== TASK TO COMPLETE ==
Output each entry verbatim.

── THE INPUT ──

{"compound": "non-crystalline SrHfTaOx (Sr:Hf:Ta = 45:31:24)", "method": "ML-r2SCAN+rVV10", "remark": "a learned potential made the glass", "elastic modulus [GPa]": 80}
{"compound": "non-crystalline HfMgAlTaOx (Hf:Mg:Al:Ta = 37:24:24:15)", "method": "ML-r2SCAN+rVV10", "remark": "a learned potential made the glass", "elastic modulus [GPa]": 137}
{"compound": "a-Co–Fe–B (55 at.% Co, 25 at.% Fe and 20 at.% B)", "method": "ML-r2SCAN", "remark": "a learned potential made the glass; the modulus is about 15% above a fully relaxed glass's", "elastic modulus [GPa]": 179}
{"compound": "amorphous Ge3Te80Se17", "method": "ML-r2SCAN+rVV10", "remark": "a learned potential made the glass", "elastic modulus [GPa]": 18.2}
{"compound": "non-crystalline Nb–Si–N (7 at.% Nb, 62 at.% Si and 31 at.% N, 2.763 g/cm3)", "method": "ML-r2SCAN+rVV10", "remark": "a learned potential made the glass", "elastic modulus [GPa]": 176}
{"compound": "non-crystalline TiTaLuOx (Ti:Ta:Lu = 67:28:5)", "method": "ML-r2SCAN+rVV10", "remark": "a learned potential made the glass", "elastic modulus [GPa]": 110}
{"compound": "non-crystalline lanthanum phosphorus oxide (P/(La+P) = 0.21)", "method": "ML-r2SCAN+rVV10", "remark": "a learned potential made the glass", "elastic modulus [GPa]": 73}
{"compound": "non-crystalline indium magnesium aluminum oxide (Mg/(In+Mg+Al) = 0.13, Al/(In+Mg+Al) = 0.1)", "method": "ML-r2SCAN+rVV10", "remark": "a learned potential made the glass", "elastic modulus [GPa]": 113}
{"compound": "amorphous Si71Sr21P8 oxide", "method": "ML-r2SCAN+rVV10", "remark": "a learned potential made the glass", "elastic modulus [GPa]": 59}
{"compound": "non-crystalline HfNbScZrOx (Hf:Nb:Sc:Zr = 57:29:11:3)", "method": "ML-r2SCAN+rVV10", "remark": "a learned potential made the glass", "elastic modulus [GPa]": 125}
{"compound": "amorphous C76Si24 at 1.629 g/cm³", "method": "ML-r2SCAN+rVV10", "remark": "a learned potential made the glass", "elastic modulus [GPa]": 97}
{"compound": "amorphous Co74Fe17P9", "method": "ML-r2SCAN", "remark": "a learned potential made the glass; the modulus is about 15% above a fully relaxed glass's", "elastic modulus [GPa]": 157}
{"compound": "non-crystalline La–As–Sb–Te (9 at.% La, 15 at.% As, 6 at.% Sb and 70 at.% Te)", "method": "ML-r2SCAN+rVV10", "remark": "a learned potential made the glass", "elastic modulus [GPa]": 21.4}
{"compound": "non-crystalline NaLuTiOx (Na:Lu:Ti = 44:36:20)", "method": "ML-r2SCAN+rVV10", "remark": "a learned potential made the glass", "elastic modulus [GPa]": 73}
{"compound": "non-crystalline yttrium indium oxide (Y0.53In0.47O1.5)", "method": "ML-r2SCAN+rVV10", "remark": "a learned potential made the glass", "elastic modulus [GPa]": 108}
{"compound": "amorphous Al49Ta27Ni13Si11 oxynitride with 15% N", "method": "ML-r2SCAN+rVV10", "remark": "a learned potential made the glass", "elastic modulus [GPa]": 131}
{"compound": "non-crystalline InSiGaOx (In:Si:Ga = 53:29:18)", "method": "ML-r2SCAN+rVV10", "remark": "a learned potential made the glass", "elastic modulus [GPa]": 94}
{"compound": "a-Co–Ta–B (59 at.% Co, 13 at.% Ta and 28 at.% B)", "method": "ML-r2SCAN", "remark": "a learned potential made the glass; the modulus is about 15% above a fully relaxed glass's", "elastic modulus [GPa]": 213}
{"compound": "non-crystalline Ta–Ge–Te (34 at.% Ta, 37 at.% Ge and 29 at.% Te)", "method": "ML-r2SCAN+rVV10", "remark": "a learned potential made the glass", "elastic modulus [GPa]": 61}
{"compound": "non-crystalline Y-O-N (N/(N+O) = 0.26)", "method": "ML-r2SCAN+rVV10", "remark": "a learned potential made the glass", "elastic modulus [GPa]": 105}
{"compound": "non-crystalline aluminum tellurium oxide (Te/(Al+Te) = 0.12)", "method": "ML-r2SCAN+rVV10", "remark": "a learned potential made the glass", "elastic modulus [GPa]": 142}
{"compound": "a-Ni–Si–B (68 at.% Ni, 23 at.% Si and 9 at.% B)", "method": "ML-r2SCAN", "remark": "a learned potential made the glass; the modulus is about 15% above a fully relaxed glass's", "elastic modulus [GPa]": 136}
{"compound": "amorphous Co69B22Si9", "method": "ML-r2SCAN", "remark": "a learned potential made the glass; the modulus is about 15% above a fully relaxed glass's", "elastic modulus [GPa]": 192}
{"compound": "non-crystalline PbTaBaLaOx (Pb:Ta:Ba:La = 40:31:15:14)", "method": "ML-r2SCAN+rVV10", "remark": "a learned potential made the glass", "elastic modulus [GPa]": 45.2}
{"compound": "a-Fe–Mo–Co (85 at.% Fe, 11 at.% Mo and 4 at.% Co)", "method": "ML-r2SCAN", "remark": "a learned potential made the glass; the modulus is about 15% above a fully relaxed glass's", "elastic modulus [GPa]": 151}
{"compound": "non-crystalline Sb–Te–S (10 at.% Sb, 42 at.% Te and 48 at.% S)", "method": "ML-r2SCAN+rVV10", "remark": "a learned potential made the glass", "elastic modulus [GPa]": 17.6}
{"compound": "non-crystalline Co–Si–B (8 at.% Co, 88 at.% Si and 4 at.% B)", "method": "ML-r2SCAN", "remark": "a learned potential made the glass; the modulus is about 15% above a fully relaxed glass's", "elastic modulus [GPa]": 107}
{"compound": "non-crystalline ZnSiPOx (Zn:Si:P = 48:39:13)", "method": "ML-r2SCAN+rVV10", "remark": "a learned potential made the glass", "elastic modulus [GPa]": 68}
{"compound": "amorphous Cu51Ta27Y22 oxide", "method": "ML-r2SCAN+rVV10", "remark": "a learned potential made the glass", "elastic modulus [GPa]": 92}
{"compound": "amorphous Fe34Co27B24Si15", "method": "ML-r2SCAN", "remark": "a learned potential made the glass; the modulus is about 15% above a fully relaxed glass's", "elastic modulus [GPa]": 196}
{"compound": "non-crystalline LaCaOx (La:Ca = 75:25)", "method": "ML-r2SCAN+rVV10", "remark": "a learned potential made the glass", "elastic modulus [GPa]": 72}
{"compound": "non-crystalline Si-Ba-Al-B-O-N (cation ratio Si:Ba:Al:B = 69:21:5:5, N/(N+O) = 0.3)", "method": "ML-r2SCAN+rVV10", "remark": "a learned potential made the glass", "elastic modulus [GPa]": 78}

───

== WORKED SOLUTION ==
{"compound": "non-crystalline SrHfTaOx (Sr:Hf:Ta = 45:31:24)", "method": "ML-r2SCAN+rVV10", "remark": "a learned potential made the glass", "elastic modulus [GPa]": 80}
{"compound": "non-crystalline HfMgAlTaOx (Hf:Mg:Al:Ta = 37:24:24:15)", "method": "ML-r2SCAN+rVV10", "remark": "a learned potential made the glass", "elastic modulus [GPa]": 137}
{"compound": "a-Co–Fe–B (55 at.% Co, 25 at.% Fe and 20 at.% B)", "method": "ML-r2SCAN", "remark": "a learned potential made the glass; the modulus is about 15% above a fully relaxed glass's", "elastic modulus [GPa]": 179}
{"compound": "amorphous Ge3Te80Se17", "method": "ML-r2SCAN+rVV10", "remark": "a learned potential made the glass", "elastic modulus [GPa]": 18.2}
{"compound": "non-crystalline Nb–Si–N (7 at.% Nb, 62 at.% Si and 31 at.% N, 2.763 g/cm3)", "method": "ML-r2SCAN+rVV10", "remark": "a learned potential made the glass", "elastic modulus [GPa]": 176}
{"compound": "non-crystalline TiTaLuOx (Ti:Ta:Lu = 67:28:5)", "method": "ML-r2SCAN+rVV10", "remark": "a learned potential made the glass", "elastic modulus [GPa]": 110}
{"compound": "non-crystalline lanthanum phosphorus oxide (P/(La+P) = 0.21)", "method": "ML-r2SCAN+rVV10", "remark": "a learned potential made the glass", "elastic modulus [GPa]": 73}
{"compound": "non-crystalline indium magnesium aluminum oxide (Mg/(In+Mg+Al) = 0.13, Al/(In+Mg+Al) = 0.1)", "method": "ML-r2SCAN+rVV10", "remark": "a learned potential made the glass", "elastic modulus [GPa]": 113}
{"compound": "amorphous Si71Sr21P8 oxide", "method": "ML-r2SCAN+rVV10", "remark": "a learned potential made the glass", "elastic modulus [GPa]": 59}
{"compound": "non-crystalline HfNbScZrOx (Hf:Nb:Sc:Zr = 57:29:11:3)", "method": "ML-r2SCAN+rVV10", "remark": "a learned potential made the glass", "elastic modulus [GPa]": 125}
{"compound": "amorphous C76Si24 at 1.629 g/cm³", "method": "ML-r2SCAN+rVV10", "remark": "a learned potential made the glass", "elastic modulus [GPa]": 97}
{"compound": "amorphous Co74Fe17P9", "method": "ML-r2SCAN", "remark": "a learned potential made the glass; the modulus is about 15% above a fully relaxed glass's", "elastic modulus [GPa]": 157}
{"compound": "non-crystalline La–As–Sb–Te (9 at.% La, 15 at.% As, 6 at.% Sb and 70 at.% Te)", "method": "ML-r2SCAN+rVV10", "remark": "a learned potential made the glass", "elastic modulus [GPa]": 21.4}
{"compound": "non-crystalline NaLuTiOx (Na:Lu:Ti = 44:36:20)", "method": "ML-r2SCAN+rVV10", "remark": "a learned potential made the glass", "elastic modulus [GPa]": 73}
{"compound": "non-crystalline yttrium indium oxide (Y0.53In0.47O1.5)", "method": "ML-r2SCAN+rVV10", "remark": "a learned potential made the glass", "elastic modulus [GPa]": 108}
{"compound": "amorphous Al49Ta27Ni13Si11 oxynitride with 15% N", "method": "ML-r2SCAN+rVV10", "remark": "a learned potential made the glass", "elastic modulus [GPa]": 131}
{"compound": "non-crystalline InSiGaOx (In:Si:Ga = 53:29:18)", "method": "ML-r2SCAN+rVV10", "remark": "a learned potential made the glass", "elastic modulus [GPa]": 94}
{"compound": "a-Co–Ta–B (59 at.% Co, 13 at.% Ta and 28 at.% B)", "method": "ML-r2SCAN", "remark": "a learned potential made the glass; the modulus is about 15% above a fully relaxed glass's", "elastic modulus [GPa]": 213}
{"compound": "non-crystalline Ta–Ge–Te (34 at.% Ta, 37 at.% Ge and 29 at.% Te)", "method": "ML-r2SCAN+rVV10", "remark": "a learned potential made the glass", "elastic modulus [GPa]": 61}
{"compound": "non-crystalline Y-O-N (N/(N+O) = 0.26)", "method": "ML-r2SCAN+rVV10", "remark": "a learned potential made the glass", "elastic modulus [GPa]": 105}
{"compound": "non-crystalline aluminum tellurium oxide (Te/(Al+Te) = 0.12)", "method": "ML-r2SCAN+rVV10", "remark": "a learned potential made the glass", "elastic modulus [GPa]": 142}
{"compound": "a-Ni–Si–B (68 at.% Ni, 23 at.% Si and 9 at.% B)", "method": "ML-r2SCAN", "remark": "a learned potential made the glass; the modulus is about 15% above a fully relaxed glass's", "elastic modulus [GPa]": 136}
{"compound": "amorphous Co69B22Si9", "method": "ML-r2SCAN", "remark": "a learned potential made the glass; the modulus is about 15% above a fully relaxed glass's", "elastic modulus [GPa]": 192}
{"compound": "non-crystalline PbTaBaLaOx (Pb:Ta:Ba:La = 40:31:15:14)", "method": "ML-r2SCAN+rVV10", "remark": "a learned potential made the glass", "elastic modulus [GPa]": 45.2}
{"compound": "a-Fe–Mo–Co (85 at.% Fe, 11 at.% Mo and 4 at.% Co)", "method": "ML-r2SCAN", "remark": "a learned potential made the glass; the modulus is about 15% above a fully relaxed glass's", "elastic modulus [GPa]": 151}
{"compound": "non-crystalline Sb–Te–S (10 at.% Sb, 42 at.% Te and 48 at.% S)", "method": "ML-r2SCAN+rVV10", "remark": "a learned potential made the glass", "elastic modulus [GPa]": 17.6}
{"compound": "non-crystalline Co–Si–B (8 at.% Co, 88 at.% Si and 4 at.% B)", "method": "ML-r2SCAN", "remark": "a learned potential made the glass; the modulus is about 15% above a fully relaxed glass's", "elastic modulus [GPa]": 107}
{"compound": "non-crystalline ZnSiPOx (Zn:Si:P = 48:39:13)", "method": "ML-r2SCAN+rVV10", "remark": "a learned potential made the glass", "elastic modulus [GPa]": 68}
{"compound": "amorphous Cu51Ta27Y22 oxide", "method": "ML-r2SCAN+rVV10", "remark": "a learned potential made the glass", "elastic modulus [GPa]": 92}
{"compound": "amorphous Fe34Co27B24Si15", "method": "ML-r2SCAN", "remark": "a learned potential made the glass; the modulus is about 15% above a fully relaxed glass's", "elastic modulus [GPa]": 196}
{"compound": "non-crystalline LaCaOx (La:Ca = 75:25)", "method": "ML-r2SCAN+rVV10", "remark": "a learned potential made the glass", "elastic modulus [GPa]": 72}
{"compound": "non-crystalline Si-Ba-Al-B-O-N (cation ratio Si:Ba:Al:B = 69:21:5:5, N/(N+O) = 0.3)", "method": "ML-r2SCAN+rVV10", "remark": "a learned potential made the glass", "elastic modulus [GPa]": 78}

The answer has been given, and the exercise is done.